Your task: Could you show each line of the records that contains the word "rearrangement"?

Materials provided:
Calculated properties

harmonic transition-state theory on r2SCAN+rVV10//rev-vdW-DF2 predicts that the transfer of one hydrogen atom from adsorbed Mo(NH)I to the Mo/N-terminated β-Mo2N(001) surface to leave adsorbed MoNI (remark: the same calculation in rev-vdW-DF2 missed its lab check on barriers; the program warned about an electronic state) has a log10 of the forward rate constant in s⁻¹ (200 °C) of 2.7, a log10 of the forward rate constant in s⁻¹ (300 °C) of 4.5, a log10 of the forward rate constant in s⁻¹ (400 °C) of 5.8 and a log10 of the backward rate constant in s⁻¹ (300 °C, per site at unit coverages) of 2.9.
harmonic transition-state theory on RPBE//rev-vdW-DF2 predicts that the reaction cyclo[CCHCHCHCH]* + O* → cyclo[CCCHCHCH]* + OH* on Rh(211) has a log10 of the forward rate constant in s⁻¹ (200 °C, per site at unit coverages) of -4.1, a log10 of the forward rate constant in s⁻¹ (300 °C, per site at unit coverages) of -1.1, a log10 of the forward rate constant in s⁻¹ (400 °C, per site at unit coverages) of 1.0 and a log10 of the backward rate constant in s⁻¹ (300 °C, per site at unit coverages) of 0.2.
harmonic transition-state theory on rev-vdW-DF2 gives cyclo[CCHCHCHCH]* + O* → cyclo[CCCHCHCH]* + OH* on Ru(10-11) (remark: this method missed its lab check on barriers) a log10 of the forward rate constant in s⁻¹ (200 °C, per site at unit coverages) of -2.0, a log10 of the forward rate constant in s⁻¹ (300 °C, per site at unit coverages) of 0.6, a log10 of the forward rate constant in s⁻¹ (400 °C, per site at unit coverages) of 2.5 and a log10 of the backward rate constant in s⁻¹ (300 °C, per site at unit coverages) of 4.6.
harmonic transition-state theory on r2SCAN+rVV10//rev-vdW-DF2 gives Si(CH3)(OH)(a) → SiCH3(a) + OH(a) on the molybdenum (110) surface (remark: the same calculation in rev-vdW-DF2 missed its lab check on barriers) a log10 of the forward rate constant in s⁻¹ (200 °C) of 10.4, a log10 of the forward rate constant in s⁻¹ (300 °C) of 10.9, a log10 of the forward rate constant in s⁻¹ (400 °C) of 11.2 and a log10 of the backward rate constant in s⁻¹ (300 °C, per site at unit coverages) of 3.4.
harmonic transition-state theory on optB88-vdW//rev-vdW-DF2 gives the dissociation of adsorbed CHCHC into adsorbed CCHC and H on Si/Ti-terminated C54 TiSi2(131) (a < b < c setting) (remark: the same calculation in rev-vdW-DF2 missed its lab check on barriers) a log10 of the forward rate constant in s⁻¹ (200 °C) of 4.0, a log10 of the forward rate constant in s⁻¹ (300 °C) of 5.6, a log10 of the forward rate constant in s⁻¹ (400 °C) of 6.7 and a log10 of the backward rate constant in s⁻¹ (300 °C, per site at unit coverages) of 7.2.
harmonic transition-state theory on r2SCAN+rVV10//rev-vdW-DF2 gives Ir(CH2CHCH2)(CO)2(a) → Ir(CH2CHCH2)(CO)(a) + CO(a) on the iridium (211) surface (remark: the same calculation in rev-vdW-DF2 missed its lab check on barriers) a log10 of the forward rate constant in s⁻¹ (200 °C) of 12.4, a log10 of the forward rate constant in s⁻¹ (300 °C) of 12.5, a log10 of the forward rate constant in s⁻¹ (400 °C) of 12.5 and a log10 of the backward rate constant in s⁻¹ (300 °C, per site at unit coverages) of 5.4.
harmonic transition-state theory on rev-vdW-DF2 gives Co(C2H5)Cl* → Co(C2H4)Cl* + H* on Co(0001) (remark: this method missed its lab check on barriers) a log10 of the forward rate constant in s⁻¹ (200 °C) of 7.0, a log10 of the forward rate constant in s⁻¹ (300 °C) of 7.9, a log10 of the forward rate constant in s⁻¹ (400 °C) of 8.6 and a log10 of the backward rate constant in s⁻¹ (300 °C, per site at unit coverages) of 3.8.
harmonic transition-state theory on rev-vdW-DF2 gives release of N,N'-dimethylacetamidinate from adsorbed Al(Me-amd)Cl2 as Me-amd*, leaving AlCl2*, on Al/Ir-terminated IrAl(110) (Me-amd: N,N'-dimethylacetamidinate) (remark: this method missed its lab check on barriers) a log10 of the forward rate constant in s⁻¹ (200 °C) of 11.7, a log10 of the forward rate constant in s⁻¹ (300 °C) of 11.9, a log10 of the forward rate constant in s⁻¹ (400 °C) of 12.1 and a log10 of the reaction probability per collision from the gas (300 °C) of 0.0.
harmonic transition-state theory on r2SCAN+rVV10//rev-vdW-DF2 predicts that NH + O → OH + N (all species adsorbed on Ni-terminated δ-Ni2Si(100), indexed with b < a < c) (remark: the same calculation in rev-vdW-DF2 missed its lab check on barriers) has a log10 of the forward rate constant in s⁻¹ (200 °C, per site at unit coverages) of 5.9, a log10 of the forward rate constant in s⁻¹ (300 °C, per site at unit coverages) of 7.1, a log10 of the forward rate constant in s⁻¹ (400 °C, per site at unit coverages) of 8.0 and a log10 of the backward rate constant in s⁻¹ (300 °C, per site at unit coverages) of 10.3.
harmonic transition-state theory on RPBE//rev-vdW-DF2 gives the decomposition of CHOH* to CH* + OH* on the Si-terminated (10-11) facet of hexagonal-phase MoSi2 a log10 of the forward rate constant in s⁻¹ (200 °C) of 6.9, a log10 of the forward rate constant in s⁻¹ (300 °C) of 7.9, a log10 of the forward rate constant in s⁻¹ (400 °C) of 8.6 and a log10 of the backward rate constant in s⁻¹ (300 °C, per site at unit coverages) of -2.6.
harmonic transition-state theory on optB88-vdW//rev-vdW-DF2 gives the reaction CH2CH* → C2H2* + H* on Al/Ni-terminated NiAl(110) (remark: the same calculation in rev-vdW-DF2 missed its lab check on barriers) a log10 of the forward rate constant in s⁻¹ (200 °C) of 7.6, a log10 of the forward rate constant in s⁻¹ (300 °C) of 8.5, a log10 of the forward rate constant in s⁻¹ (400 °C) of 9.2 and a log10 of the backward rate constant in s⁻¹ (300 °C, per site at unit coverages) of 5.4.
harmonic transition-state theory on optB88-vdW//rev-vdW-DF2 predicts that the step Al(CH3)* + H* ⟶ CH4* + Al* on the mixed Al/Co-terminated CoAl(110) slab (remark: the same calculation in rev-vdW-DF2 missed its lab check on barriers; a lower path, on which other bonds change too, may exist) has a log10 of the forward rate constant in s⁻¹ (200 °C, per site at unit coverages) of -9.8, a log10 of the forward rate constant in s⁻¹ (300 °C, per site at unit coverages) of -6.0, a log10 of the forward rate constant in s⁻¹ (400 °C, per site at unit coverages) of -3.2 and a log10 of the backward rate constant in s⁻¹ (300 °C, per site at unit coverages) of 1.6.
harmonic transition-state theory on RPBE//rev-vdW-DF2 gives CHCHCCHCH* → CHCHCCHC* + H* on Ni(111) a log10 of the forward rate constant in s⁻¹ (200 °C) of 5.7, a log10 of the forward rate constant in s⁻¹ (300 °C) of 7.0, a log10 of the forward rate constant in s⁻¹ (400 °C) of 7.9 and a log10 of the backward rate constant in s⁻¹ (300 °C, per site at unit coverages) of 7.9.
harmonic transition-state theory on rev-vdW-DF2 gives the reaction CHOH* → HCO* + H* on Si-terminated NbSi2(10-12) (remark: this method missed its lab check on barriers; the surface itself rearranges) a log10 of the forward rate constant in s⁻¹ (200 °C) of 9.7, a log10 of the forward rate constant in s⁻¹ (300 °C) of 10.3, a log10 of the forward rate constant in s⁻¹ (400 °C) of 10.8 and a log10 of the backward rate constant in s⁻¹ (300 °C, per site at unit coverages) of 3.2.
harmonic transition-state theory on r2SCAN+rVV10//rev-vdW-DF2 predicts that the reaction I2* → 2 I* on Si-terminated TaSi2(10-12) (remark: the same calculation in rev-vdW-DF2 missed its lab check on barriers; the saddle is mainly another motion than the bond's breaking) has a log10 of the forward rate constant in s⁻¹ (200 °C) of 11.5, a log10 of the forward rate constant in s⁻¹ (300 °C) of 11.6, a log10 of the forward rate constant in s⁻¹ (400 °C) of 11.7 and a log10 of the reaction probability per collision from the gas (300 °C) of 0.0.
harmonic transition-state theory on optB88-vdW//rev-vdW-DF2 gives the reaction CH3N(CH)CH3* → N(CH3)2* + CH* on Al-terminated Al3Ti(110) (remark: the same calculation in rev-vdW-DF2 missed its lab check on barriers) a log10 of the forward rate constant in s⁻¹ (200 °C) of 8.4, a log10 of the forward rate constant in s⁻¹ (300 °C) of 9.3, a log10 of the forward rate constant in s⁻¹ (400 °C) of 9.9 and a log10 of the backward rate constant in s⁻¹ (300 °C, per site at unit coverages) of 1.0.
hexagonal Ba₂BiLi₂Sb [P6̄m2]
functional: rVV10
orientationally averaged effective hole mass (harmonic average): 0.188 m₀

rhombohedral GePbPt₂Zr₂ [R3m]
functional: r2SCAN
orientationally averaged effective hole mass (harmonic average): 0.370 m₀

cubic O₈Sr₆Zr [Fm3̄m]
functional: r2SCAN
remark: doubtful
orientationally averaged effective hole mass (harmonic average): 1.375 m₀

trigonal CdMg₂S₆Zn₃ [P3m1]
functional: optB86b-vdW
orientationally averaged effective hole mass (harmonic average): 0.633 m₀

Calculated properties

## the aqueous cleavage of the Si-H bond of Si(SiH3)(SnH3)(OH)-H (a cluster model of SiGeSn) by OH⁻, 3 further explicit waters, etchant at 1 mol/L, associative path
ωB97M-V/SMD//B3LYP-D4 results
remark: this method missed its lab check
Gibbs energy barrier at 25 °C (largest rise from the reactants or any minimum reached first): 55.3 kJ/mol
log10 of the Eyring rate per bond in s⁻¹ (25 °C, 1 mol/L of etchant): 3.1
log10 of the second-order Eyring rate constant per bond in L mol⁻¹ s⁻¹ (25 °C, dilute limit): 6.2

## the gas-phase dissociative ionization e⁻ + SnMeF2 → SnMeF + F⁺ + 2 e⁻
B2GP-PLYP-D3(BJ)//ωB97X-D3(BJ) results
remark: not checked against measurements
thermochemical threshold energy at 0 K: 20.87 eV

## iPrOH adsorbed on Si(100)-(2×1), with one NH2 and one H on each dimer, and every NH2 on the same side of the row, non-dissociative adsorption, θ = 0.85 nm⁻²
r2SCAN+rVV10 results
remark: not checked against measurements
adsorption energy (negative if bound): -0.65 eV

## the reaction MoH2(EtCp)2(g) + 14 HCOOH(g) → Mo(s) + 28 CO(g) + 24 H2(g)
r2SCAN+rVV10//rev-vdW-DF2 results
remark: this method missed its lab check, putting depositions too far uphill
electronic reaction energy: 38.73 eV
reaction free energy with each gas at 1 bar (200 °C): 8.14 eV
reaction free energy with each gas at 1 bar (300 °C): 3.03 eV
reaction free energy with each gas at 1 bar (400 °C): -2.12 eV

## Cl-terminated m-HfO2(-111) (9.2 Cl nm⁻²), reaction Hf(C2H5)4* → Hf vacancy + Hf(C2H5)4(g) at a top Hf atom (originally bonded to 4 O and 3 Cl), surface area of 1.31 nm² per cell
RPBE//r2SCAN+rVV10 results
remark: not checked against measurements; includes the strain of a crowded layer; may include a rearrangement of the surface
desorption energy of the etch product: -1.27 eV

## amorphous InGaZnO_x (In/Ga/Zn molar ratio 1/4/1), O atom (bonded to 2 Ga and 1 Zn; 2.36 Å from the defect) at an O vacancy holding one H (charge -1; as H on metal; the missing O was bonded to 3 Ga; nearest metals Ga at 1.5 Å, Ga at 1.6 Å, Ga at 2.1 Å, Ga at 2.7 Å and Ga at 3.4 Å)
HSE06 on r2SCAN geometries results
remark: such values missed their lab check; a learned potential made the glass; metals trap two of the electrons, and in HSE06 such forms are almost never as stable as charge +1
quadrupole coupling C_Q of ¹⁷O: 5.13 MHz

## isolated Co adatom on a pseudomorphic Ti monolayer on Ta(110)
r2SCAN+rVV10 results
remark: not checked against measurements; functionals disagree on its spin; the added element's arrangement is assumed
hopping diffusion barrier in the easiest direction: 0.476 eV
barrier for exchange with a surface atom: 1.062 eV

## bare Cu(111) surface, reaction C2H3O2* + NH3 → AcOH + NH2* at a full inhibitor layer of acetic acid (bound by AcOH → C2H3O2* + ½ H2; 6.7 per nm²), at a gas pressure of 10 Pa, in a 1.48 nm² simulation cell
transition-state theory on r2SCAN+rVV10 results
remark: this method missed its lab check on layers' densities and losses; includes a rearrangement of the surface; other bonds change too
Arrhenius activation energy of the reaction from the adsorbed state (250 °C): 0.69 eV
log10 of the prefactor of the reaction from the adsorbed state in s⁻¹ (250 °C): 12.7
log10 of the rate constant of the reaction from the adsorbed state in s⁻¹ (250 °C): 6.0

Computed values

1. AlH3(N(CH3)3) adsorbed on Al/Ni-terminated NiAl(110) precovered with 1.2 acac per nm², 1.64 nm² cell, acac: acetylacetonate: rev-vdW-DF2 d_min(Al–Ni), adsorbate Al to surface Ni 2.42 angstrom, d_min(Al_ads-Al_surf) 2.89 angstrom, d_min(H–Ni), adsorbate H to surface Ni 1.56 angstrom, aluminum–nitrogen bond length in the adsorbate 2.12 angstrom, carbon–nitrogen bond length in the adsorbate 1.49 angstrom, maximum Al–H bond distance in the adsorbate 1.85 angstrom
Calculated properties

TiZn5 (Immm) by r2SCAN => number of 3d electrons per titanium atom in filled states 3.4, occupied Ti 3d band center relative to the Fermi level -1.22 eV, number of 3d electrons per zinc atom in filled states 10, occupied Zn 3d band center relative to the Fermi level -7.46 eV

The completed task:
remark: not checked against measurements; includes the strain of a crowded layer; may include a rearrangement of the surface
remark: this method missed its lab check on layers' densities and losses; includes a rearrangement of the surface; other bonds change too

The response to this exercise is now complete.